WHAT THE EXERCISE ASKS: The records below need to be copied in full. Match them exactly.

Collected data
******

Simulation summary

hydroxylated monoclinic HfO$_{2}$($\bar{1}$11) surface (2.3 terminal OH/nm², 2.3 bridging OH/nm²), F atom (bonded to Mo; F-Mo 1.86 Å) of intact adsorbed MoF6, coverage 0.76 per nm² by HSE06 ΔSCF on r2SCAN+rVV10 geometries (remark: not checked against measurements; partly dissociated, with a bond stretched by over 18%) => F 1s CLS vs. Mo-bonded F in gas-phase MoF$_{6}$ -3.45 eV
α-quartz SiO$_{2}$ (space group P3$_{2}$21), B-on-Si substitution next to a N-on-O substitution (BSi–NO), charge +1, spin 1/2, about C1 symmetry, nucleus: N with 1 O at 1.33 Å, 1 B at 1.54 Å and 1 Si at 1.89 Å, part of the defect and with the most spin by r2SCAN on HSE06 geometries (remark: in a test radical the isotropic part was over 25% off the all-electron value) => a$_{iso}$(¹⁴N) 52.5 MHz, b(¹⁴N) in A∥ = a + 2b 37.6 MHz
wurtzite GaN alloyed with B at 8.33% of the cation sites, stress-free, one quasi-random Ga44B4N48 cell, single domain by hybrid DFT (HSE06) (remark: not checked against measurements) => e$_{33}$ 0.61 C/m², e$_{31}$ -0.37 C/m², e$_{15}$ -0.25 C/m², thin-film piezoelectric stress constant e31,f (clamped) -0.52 C/m²
3-atom W cluster on TiN(111), with a full layer of O in the places of the next N, and H on one O in three, lowest heaped or upright form by r2SCAN+rVV10 (remark: an idealized termination) => shortest intracluster W–W distance 2.27 Å, closest contact with a surface O atom 2.01 Å, cluster net charge from Bader analysis 0.85 e, net spin magnetization of the cluster by Hirshfeld partitioning 0.9 μ_B, E$_{adh}$, frozen free-cluster reference (positive = bound) 3.74 eV
Al$_{0.25}$Ga$_{0.75}$N/Si$_{3}$N$_{4}$ heterostructure formed on the polar surfaces of Al$_{0.25}$Ga$_{0.75}$N, Si atom (bonded to 3 N at 1.76 to 1.82 Å; 1.6 Å from the defect's centre; 3.8 Å into the amorphous Si3N4 from the interface at the metal face (0001) of Al0.25Ga0.75N) at an N vacancy (charge -1; 3.4 Å into the amorphous Si3N4 from the interface at the metal face (0001) of Al0.25Ga0.75N) in a stack by hybrid DFT (HSE06) (remark: one small model of the interface) => IAO atomic charge of silicon in the electronic ground state 0.77 e
CoSi (space group P2$_{1}$3), free-standing [111] nanowire (d = 0.75 nm), 32 atoms per repeat, as Co16Si16, 300 K, current along the wire, by projection on atomic spheres by DFT (r2SCAN) (remark: partly reconstructed from the ideal cut; a lower magnetic state may have been missed; magnetic here, unlike the bulk, perhaps spuriously; gapped, so only thermal carriers conduct and the value is very unsure) => relative contribution of under-coordinated atoms to the ballistic conductance 89.0 %
an isolated pair of neutral Ag and In atoms, lowest electronic state found, spin-unrestricted by scalar-relativistic LDA (remark: unlike r2SCAN's) => number of spin-up minus spin-down electrons with the atoms 0.6 Å apart 2, number of spin-up minus spin-down electrons with the atoms 1.5 Å apart 0.00
WC (space group P-6m2), interstitial H, most stable site, H next to 3 W and 6 C, H taken from H2 gas by PBEsol on rescaled r2SCAN geometries (remark: not checked against measurements) => solution energy E$_{sol}$ excluding zero-point energy 0.56 eV, dissolution energy with r2SCAN zero-point correction 0.72 eV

******

EXPECTED ANSWER:
Simulation summary

hydroxylated monoclinic HfO$_{2}$($\bar{1}$11) surface (2.3 terminal OH/nm², 2.3 bridging OH/nm²), F atom (bonded to Mo; F-Mo 1.86 Å) of intact adsorbed MoF6, coverage 0.76 per nm² by HSE06 ΔSCF on r2SCAN+rVV10 geometries (remark: not checked against measurements; partly dissociated, with a bond stretched by over 18%) => F 1s CLS vs. Mo-bonded F in gas-phase MoF$_{6}$ -3.45 eV
α-quartz SiO$_{2}$ (space group P3$_{2}$21), B-on-Si substitution next to a N-on-O substitution (BSi–NO), charge +1, spin 1/2, about C1 symmetry, nucleus: N with 1 O at 1.33 Å, 1 B at 1.54 Å and 1 Si at 1.89 Å, part of the defect and with the most spin by r2SCAN on HSE06 geometries (remark: in a test radical the isotropic part was over 25% off the all-electron value) => a$_{iso}$(¹⁴N) 52.5 MHz, b(¹⁴N) in A∥ = a + 2b 37.6 MHz
wurtzite GaN alloyed with B at 8.33% of the cation sites, stress-free, one quasi-random Ga44B4N48 cell, single domain by hybrid DFT (HSE06) (remark: not checked against measurements) => e$_{33}$ 0.61 C/m², e$_{31}$ -0.37 C/m², e$_{15}$ -0.25 C/m², thin-film piezoelectric stress constant e31,f (clamped) -0.52 C/m²
3-atom W cluster on TiN(111), with a full layer of O in the places of the next N, and H on one O in three, lowest heaped or upright form by r2SCAN+rVV10 (remark: an idealized termination) => shortest intracluster W–W distance 2.27 Å, closest contact with a surface O atom 2.01 Å, cluster net charge from Bader analysis 0.85 e, net spin magnetization of the cluster by Hirshfeld partitioning 0.9 μ_B, E$_{adh}$, frozen free-cluster reference (positive = bound) 3.74 eV
Al$_{0.25}$Ga$_{0.75}$N/Si$_{3}$N$_{4}$ heterostructure formed on the polar surfaces of Al$_{0.25}$Ga$_{0.75}$N, Si atom (bonded to 3 N at 1.76 to 1.82 Å; 1.6 Å from the defect's centre; 3.8 Å into the amorphous Si3N4 from the interface at the metal face (0001) of Al0.25Ga0.75N) at an N vacancy (charge -1; 3.4 Å into the amorphous Si3N4 from the interface at the metal face (0001) of Al0.25Ga0.75N) in a stack by hybrid DFT (HSE06) (remark: one small model of the interface) => IAO atomic charge of silicon in the electronic ground state 0.77 e
CoSi (space group P2$_{1}$3), free-standing [111] nanowire (d = 0.75 nm), 32 atoms per repeat, as Co16Si16, 300 K, current along the wire, by projection on atomic spheres by DFT (r2SCAN) (remark: partly reconstructed from the ideal cut; a lower magnetic state may have been missed; magnetic here, unlike the bulk, perhaps spuriously; gapped, so only thermal carriers conduct and the value is very unsure) => relative contribution of under-coordinated atoms to the ballistic conductance 89.0 %
an isolated pair of neutral Ag and In atoms, lowest electronic state found, spin-unrestricted by scalar-relativistic LDA (remark: unlike r2SCAN's) => number of spin-up minus spin-down electrons with the atoms 0.6 Å apart 2, number of spin-up minus spin-down electrons with the atoms 1.5 Å apart 0.00
WC (space group P-6m2), interstitial H, most stable site, H next to 3 W and 6 C, H taken from H2 gas by PBEsol on rescaled r2SCAN geometries (remark: not checked against measurements) => solution energy E$_{sol}$ excluding zero-point energy 0.56 eV, dissolution energy with r2SCAN zero-point correction 0.72 eV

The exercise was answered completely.